(Exercise) Among the entries that follow, find every line with the word "OMAD" and list it.

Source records

##########

DFT results

Q: What does SevenNet-l3i5 (machine-learned potential) give for lanthanum platinum gallium germanide (La2Pt2Ga3Ge3) [#5]?
A: The incompressibility is 94 GPa.

Task: estimate the PET-OMat-S (machine-learned potential) result for Hf4FePt intermetallic [#124].
Answer: incompressibility 137 GPa

Task: estimate the vdW-DF-cx result for CdIn2SiAs4 [I-42m].
Answer: incompressibility 56 GPa

Q: What does PET-OMAD-S (machine-learned potential) give for HfSiGe5C7 [#8]?
A: The incompressibility is 174 GPa.

Task: estimate the DFT-PBEsol result for ordered Cd0.5Hg0.5S0.5Se0.5 [#156].
Answer: incompressibility 55 GPa

Q: What does DFT-HSE06 give for titanium tantalum tungsten nitride (TiTa2WN4) [#156]?
A: The incompressibility is 357 GPa.

Q: What does DFT (LDA) give for BSi2P [#122]?
A: The incompressibility is 124 GPa.

Task: estimate the PET-OMat-S (machine-learned potential) result for In3Al3NP5 [#156].
Answer: incompressibility 76 GPa

Q: What does PET-OMAD-S (machine-learned potential) give for In5AlAs2P2Sb2 [#6]?
A: The incompressibility is 53 GPa.

Q: What does DFT-PBEsol give for HfPtGa6 intermetallic [#166]?
A: The incompressibility is 98 GPa.

Q: What does DFT-PBEsol give for CrCoNi2 intermetallic [#123] (remark: doubtful)?
A: The incompressibility is 229 GPa.

Task: estimate the MACE-MPA-0 (machine-learned potential) result for ordered Hf2.5Zr0.5O [#5].
Answer: incompressibility 171 GPa

Q: What does PET-OMat-S (machine-learned potential) give for rubidium silver arsenide (Rb5AgAs2) [#166]?
A: The incompressibility is 14 GPa.

Task: estimate the PET-OMAD-S (machine-learned potential) result for Nb3Ag intermetallic [#225].
Answer: incompressibility 167 GPa

Q: What does PET-OMat-S (machine-learned potential) give for MoNi5 [Cmmm]?
A: The incompressibility is 211 GPa.

Task: estimate the PET-OMat-S (machine-learned potential) result for InAgCu6Ni4Sn4 [#12].
Answer: incompressibility 97 GPa

Q: What does DFT-PBEsol give for lanthanum iron platinum boride (LaFePtB2) [#22] (remark: doubtful: it relaxed to a cell whose proportions differ from the given one's by over 8%)?
A: The incompressibility is 139 GPa.

Task: estimate the r2SCAN+D3(BJ) result for Br4I3Cl [#44].
Answer: incompressibility 10 GPa

Task: estimate the DFT-PBEsol result for CoAu2CuSn4 [P3m1].
Answer: incompressibility 104 GPa

Task: estimate the DFT-PBEsol result for Ca3ZnAl3Sn2 [P-62m].
Answer: incompressibility 55 GPa

Task: estimate the PET-OMAD-S (machine-learned potential) result for Y2PtAg intermetallic [#123].
Answer: incompressibility 87 GPa

Q: What does PET-OMat-S (machine-learned potential) give for MgTaNi2 intermetallic [#123]?
A: The incompressibility is 102 GPa.

Q: What does PET-MAD-S 1.6 (machine-learned potential) give for SrCa2Au [Pnma]?
A: The incompressibility is 23 GPa.

Task: estimate the MACE-MPA-0 (machine-learned potential) result for calcium cobalt nickel oxide (Ca4Co3NiO4) [#69].
Answer: incompressibility 80 GPa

##########

(Exercise answer)
Q: What does PET-OMAD-S (machine-learned potential) give for HfSiGe5C7 [#8]?
Q: What does PET-OMAD-S (machine-learned potential) give for In5AlAs2P2Sb2 [#6]?
Task: estimate the PET-OMAD-S (machine-learned potential) result for Nb3Ag intermetallic [#225].
Task: estimate the PET-OMAD-S (machine-learned potential) result for Y2PtAg intermetallic [#123].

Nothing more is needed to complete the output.